Assignment: How does the data below read from its first line through the line containing "ScCl$_3$(221) surface &"? Print those lines exactly.

Saved data entries:

"""

compound & symmetry & case & theory & remark & predicted electronic band gap of the surface [eV] \\
\hline
Cs$_3$OBr(10$\bar{1}$0) surface & P6$_3$/mmc, No. 194 & - & ML-r2SCAN & - & 1.58 \\
Ba$_3$ZrB$_2$I$_4$O$_{18}$(031) surface & Pmc2$_1$, No. 26 & - & ML-r2SCAN & - & 3.40 \\
SrAu2F8 & P21/c & (001) surface & ML-r2SCAN & - & 2.30 \\
SnZnSe$_2$(001) surface & Pnma, No. 62 & - & ML-r²SCAN+rVV10 & - & 1.22 \\
ordered SrSe$_{0.25}$S$_{0.75}$(10$\bar{1}$) surface & C2/m, No. 12 & - & ML-r²SCAN+rVV10 & - & 2.71 \\
GaTi$_4$SbO$_{12}$(010) surface & P2$_1$2$_1$2, No. 18 & - & ML-r2SCAN & - & 2.45 \\
KB$_3$O$_5$(11$\bar{1}$) surface & C2/c, No. 15 & - & ML-r2SCAN & - & 5.17 \\
Sr5Bi2Se2S6 & P-3m1 & (0001) surface & ML-r²SCAN+rVV10 & - & 1.34 \\
Cs$_4$Ni$_3$F$_{10}$(111) surface & Cmce, No. 64 & - & ML-r2SCAN & - & 4.12 \\
Nd$_3$O$_4$F(10$\bar{1}$1) surface & R$\bar{3}$m, No. 166 & - & ML-r2SCAN & 4f levels left out & 4.12 \\
LuF2 & C2/c & (100) surface & ML-r2SCAN & - & 0.88 \\
CsCuH$_3$(150) surface & C222$_1$, No. 20 & - & ML-r²SCAN+rVV10 & - & 1.96 \\
Sc$_4$U$_3$Al$_2$O$_{18}$(10$\bar{1}$) surface & C2/m, No. 12 & - & ML-r2SCAN & - & 1.77 \\
HgS(100) surface & Pnma, No. 62 & - & ML-r²SCAN+rVV10 & - & 1.32 \\
TlPuVO6 & C2 & (20-1) surface & ML-r2SCAN & - & 1.23 \\
WO$_3$(111) surface & Cmcm, No. 63 & - & ML-r²SCAN+rVV10 & - & 1.60 \\
BaMg$_2$Sb$_2$(0001) surface & P$\bar{3}$m1, No. 164 & - & ML-r²SCAN+rVV10 & - & 1.15 \\
RaWO$_4$(110) surface & I4$_1$/a, No. 88 & - & ML-r2SCAN & - & 4.67 \\
Li$_4$Fe$_2$O$_5$(001) surface & P2$_1$/c, No. 14 & - & ML-r²SCAN+U & - & 2.39 \\
YTiMoWO$_6$(110) surface & C2/c, No. 15 & - & ML-r²SCAN+U & - & 1.14 \\
ScCl$_3$(221) surface & Pm$\bar{3}$m, No. 221 & - & ML-r2SCAN & - & 3.63 \\
AsF5 & I4/m & (110) surface & ML-r²SCAN+rVV10 & - & 5.17 \\
CsYbCdTe$_3$(021) surface & Cmcm, No. 63 & - & ML-r²SCAN+rVV10 & - & 0.27 \\
HgCuO2 & Cmcm & (010) surface & ML-r2SCAN & - & 0.73 \\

| compound | space group | method | shear modulus [GPa] |
|---|---|---|---|
| Au8Sn3Bi3 intermetallic | #12 | ML-DFT (r2SCAN) | 15.3 |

ML-DFT-r2SCAN predicts that NbPt₃ (space group #221) has a formation energy E_f calculated with spin–orbit coupling (SOC) of -0.55 eV per atom.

Approximate values from a learned model for real and hypothetical materials (not first-principles results)

ML-r2SCAN+rVV10 run on Br2 Cl1 Cr1 [C2/m] finished: magnetisation = 0.360 T
ML-r2SCAN+rVV10 shifted to the HSE06 gap run on Ca3 Se8 Sr3 Ti1 [R-3m] finished: efficiency of an ideal solar cell 0.5 μm thick by direct absorption = 20.5 %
Approximate values from a learned model for real and hypothetical materials (not first-principles results)

[ML-r2SCAN meta-GGA] orthorhombic Ag₇S₂Br₃ (Cmc2₁, #36), (110) slab: ionisation energy = 5.92 eV
[ML-r2SCAN+rVV10] Rh(111) on Ti-ended Ti3AlC2(0001) (312 MAX structure) (remark: this method failed a lab check): W_sep = 6.10 J/m^2
[ML-r2SCAN meta-GGA] a-Mg₀.₅₇Si₀.₃₇Al₀.₀₆O₁.₄ (remark: a learned potential made the glass): energy of formation = -2.94 eV per atom
[ML-r2SCAN+rVV10 with HSE06 band edges] film of NiAl(110) on Sn-ended SrSnO₃(010): electron injection barrier = 0.58 eV
[ML-HSE06 hybrid DFT] Sc4CoBi (C2/c): estimated bandgap = 0.00 eV
[ML-r2SCAN meta-GGA] KAu(N3)4 (C2/c), (001) surface: ionisation energy = 6.44 eV
[ML-r2SCAN+U] tetragonal KCoO₂ (P4/nmm, #129) (remark: without LO-TO splitting): highest Γ-point phonon frequency = 725 cm-1
[ML-r2SCAN meta-GGA] orthorhombic Mg₇Pd₂In₂ (Immm, #71): plasma energy ħω_p = 5.43 eV
[ML-r2SCAN+rVV10, quasi-harmonic to first order] tetragonal Zn₃Cu₂Si₂Ag₄GeTe₁₂ (I-42m, #121): direction-averaged linear expansion coefficient αL(300 K) computed with the r2SCAN functional = 8.1 ppm/°C
[ML-r2SCAN+D4] trigonal Ba₂Sn₆Bi (P-3m1, #164): formation energy per atom = -0.41 eV per atom
[ML-r2SCAN meta-GGA] HfZr3C2 (Pmn21): formation energy per atom = -0.72 eV per atom
[ML-r2SCAN meta-GGA] a-Si₀.₃₈Sc₀.₃₂La₀.₃O₁.₆₉ (remark: a learned potential made the glass): energy of formation = -3.44 eV per atom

# Estimates from a network trained on simulations for real and hypothetical materials

Task: estimate the ML-r2SCAN+rVV10 result for Ba$_3$BiAs$_2$Au$_3$Se$_9$ [Pmm2, orthorhombic].
Answer: mean electron effective mass 0.37 electron masses

Q: What does ML-r2SCAN+rVV10 on a learned potential's paths give for interstitial Mg diffusion in B3 magnesium telluride (ion charge: 2, path: the easiest)?
A: The migration barrier is 0.71 eV.

Task: estimate the ML-r2SCAN+rVV10 result for the ScOCl bilayer (remark: this method failed a lab check).
Answer: work of separation 0.209 J/m²

Q: What does ML-r2SCAN+rVV10 on a learned potential's paths give for migration of the F vacancy in CeRbSe$_2$F [P2$_1$/m, monoclinic] (ion charge: -1, path: the easiest)?
A: The migration barrier is 0.78 eV.

Task: estimate the ML-r2SCAN+rVV10 result for MgIn$_{32}$Sb$_{32}$Pt$_2$ [P$\bar{4}$3m, cubic].
Answer: shear modulus 18.9 GPa

Task: estimate the ML-DFT (r2SCAN) result for Zn3Ga4Ge6N14 [P3].
Answer: electronic permittivity 5.42

Task: estimate the ML-r2SCAN+rVV10 with HSE06 band edges result for a Li$_2$S(110) [Fm$\bar{3}$m]/LaN(100) [Fm$\bar{3}$m] stack.
Answer: valence offset (film less substrate) -1.50 eV

Q: What does ML-DFT (r2SCAN) give for amorphous SiO$_2$/HfO$_2$ with a mixed-oxide dipole layer (75% Y, 25% Zr) (remark: a learned potential made the glass; this method failed a lab check; the HfO2 is largely crystalline)?
A: The threshold shift is -0.307 V.

Task: estimate the ML model of a dielectric-dependent hybrid with spin–orbit coupling result for the Ba$_{0.5}$Pb$_{0.5}$Hf$_{0.5}$Sn$_{0.5}$O$_3$–SrHf$_{0.25}$Zr$_{0.75}$O$_3$ heterointerface, coherently strained to (001)-oriented PbSnO$_3$ (remark: this method failed a lab check).
Answer: hole barrier from the first layer into the second 0.68 eV

Task: estimate the ML-r2SCAN+D3 result for non-crystalline GeAsTeSe (atomic ratio Ge:As:Te:Se = 6:25:52:17) (remark: a learned potential made the glass).
Answer: formation energy 0.07 eV/atom

Task: estimate the ML-r2SCAN+rVV10 with HSE06 band edges result for a Mo$_2$GaC(10$\bar{1}$0) [P6$_3$/mmc] contact to Sr$_3$GaN$_3$(0001) [P6$_3$/m] (remark: this method failed a lab check).
Answer: electron barrier -0.37 eV

Task: estimate the ML-DFT (r2SCAN) result for a neutral Se monovacancy in Si$_{64}$Se [P$\bar{4}$3m, cubic] (under selenium-rich conditions).
Answer: formation energy 3.12 eV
orthorhombic Tl₂Ba₂CuO₆ (space group Cmce), neutral vacancy on the O sublattice (V_{O}), O-rich growth conditions by ML-r2SCAN -> defect formation energy 1.41 eV
CdZrN2 (space group Pna21) by ML-r2SCAN -> hole mass 1.92 m_e
trigonal Ca₃SrSi₂O₈ (space group P3̄m1) by ML-r2SCAN -> hole mass 3.6 m_e
amorphous Si61Al22Ba11P6 oxynitride with 33% N by ML-r2SCAN with HSE06's shift (remark: a learned potential made the glass; this method failed a lab check) -> estimated Tauc gap 5.31 eV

# Estimates from a network trained on simulations for real and hypothetical materials

BaRa2F6 in I4/mmm / ML-r²SCAN / first-moment Debye temperature: 331 K
YSc3(FeO3)4 in R32 / ML-r²SCAN / first-moment Debye temperature: 683 K
Cs2IrF6 in P-3m1 / ML-r²SCAN / first-moment Debye temperature: 415 K
SrLaON in Pca21 / ML-r²SCAN / first-moment Debye temperature: 442 K
Ca3ScIrO6 in R-3c / ML-r²SCAN / first-moment Debye temperature: 623 K
LaMnP2O7 in P-1 / ML-r2SCAN+U / first-moment Debye temperature: 885 K
MnCo7AsP4 in Fm-3m / ML-r²SCAN / first-moment Debye temperature: 479 K
12R-Ba4ZrRu3O12 / ML-r²SCAN / first-moment Debye temperature: 577 K
BaCa2SbN in P4mm / ML-r2SCAN+rVV10 / first-moment Debye temperature: 339 K
ScBi2O4Cl in P4/mmm / ML-r²SCAN / first-moment Debye temperature: 531 K
YGaSe3 in Pnma / ML-r²SCAN / first-moment Debye temperature: 278 K
CsV3O8 in C2/m / ML-r2SCAN+U / first-moment Debye temperature: 745 K
Tb2Co(SO4)2(SeO3)2 in P1 / ML-r2SCAN+U / first-moment Debye temperature: 832 K
LaCu3Sc4O12 in Im-3 / ML-r2SCAN+U / first-moment Debye temperature: 698 K
Li2Se3 in Cmcm / ML-r2SCAN+rVV10 / first-moment Debye temperature: 322 K
Ni2AsPRh2O12 in P-1 / ML-r2SCAN+U / first-moment Debye temperature: 838 K
LaCoC in P21/c / ML-r²SCAN / first-moment Debye temperature: 543 K
Ti3GeO8 in P-43m / ML-r²SCAN / first-moment Debye temperature: 788 K
Sr2MoF8 in C2/m / ML-r2SCAN+U / first-moment Debye temperature: 493 K
LaYCr2O2Ir2 in P4mm / ML-r²SCAN / first-moment Debye temperature: 410 K
YScO2(O2) in Cm / ML-r2SCAN+rVV10 / first-moment Debye temperature: 709 K
CoIr in P4/mmm / ML-r²SCAN / first-moment Debye temperature: 317 K
ZnPtO2 in Pmna / ML-r²SCAN / first-moment Debye temperature: 623 K
VGaHO3 in P-1 / ML-r²SCAN / first-moment Debye temperature: 1085 K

"""

Response area:
compound & symmetry & case & theory & remark & predicted electronic band gap of the surface [eV] \\
\hline
Cs$_3$OBr(10$\bar{1}$0) surface & P6$_3$/mmc, No. 194 & - & ML-r2SCAN & - & 1.58 \\
Ba$_3$ZrB$_2$I$_4$O$_{18}$(031) surface & Pmc2$_1$, No. 26 & - & ML-r2SCAN & - & 3.40 \\
SrAu2F8 & P21/c & (001) surface & ML-r2SCAN & - & 2.30 \\
SnZnSe$_2$(001) surface & Pnma, No. 62 & - & ML-r²SCAN+rVV10 & - & 1.22 \\
ordered SrSe$_{0.25}$S$_{0.75}$(10$\bar{1}$) surface & C2/m, No. 12 & - & ML-r²SCAN+rVV10 & - & 2.71 \\
GaTi$_4$SbO$_{12}$(010) surface & P2$_1$2$_1$2, No. 18 & - & ML-r2SCAN & - & 2.45 \\
KB$_3$O$_5$(11$\bar{1}$) surface & C2/c, No. 15 & - & ML-r2SCAN & - & 5.17 \\
Sr5Bi2Se2S6 & P-3m1 & (0001) surface & ML-r²SCAN+rVV10 & - & 1.34 \\
Cs$_4$Ni$_3$F$_{10}$(111) surface & Cmce, No. 64 & - & ML-r2SCAN & - & 4.12 \\
Nd$_3$O$_4$F(10$\bar{1}$1) surface & R$\bar{3}$m, No. 166 & - & ML-r2SCAN & 4f levels left out & 4.12 \\
LuF2 & C2/c & (100) surface & ML-r2SCAN & - & 0.88 \\
CsCuH$_3$(150) surface & C222$_1$, No. 20 & - & ML-r²SCAN+rVV10 & - & 1.96 \\
Sc$_4$U$_3$Al$_2$O$_{18}$(10$\bar{1}$) surface & C2/m, No. 12 & - & ML-r2SCAN & - & 1.77 \\
HgS(100) surface & Pnma, No. 62 & - & ML-r²SCAN+rVV10 & - & 1.32 \\
TlPuVO6 & C2 & (20-1) surface & ML-r2SCAN & - & 1.23 \\
WO$_3$(111) surface & Cmcm, No. 63 & - & ML-r²SCAN+rVV10 & - & 1.60 \\
BaMg$_2$Sb$_2$(0001) surface & P$\bar{3}$m1, No. 164 & - & ML-r²SCAN+rVV10 & - & 1.15 \\
RaWO$_4$(110) surface & I4$_1$/a, No. 88 & - & ML-r2SCAN & - & 4.67 \\
Li$_4$Fe$_2$O$_5$(001) surface & P2$_1$/c, No. 14 & - & ML-r²SCAN+U & - & 2.39 \\
YTiMoWO$_6$(110) surface & C2/c, No. 15 & - & ML-r²SCAN+U & - & 1.14 \\
ScCl$_3$(221) surface & Pm$\bar{3}$m, No. 221 & - & ML-r2SCAN & - & 3.63 \\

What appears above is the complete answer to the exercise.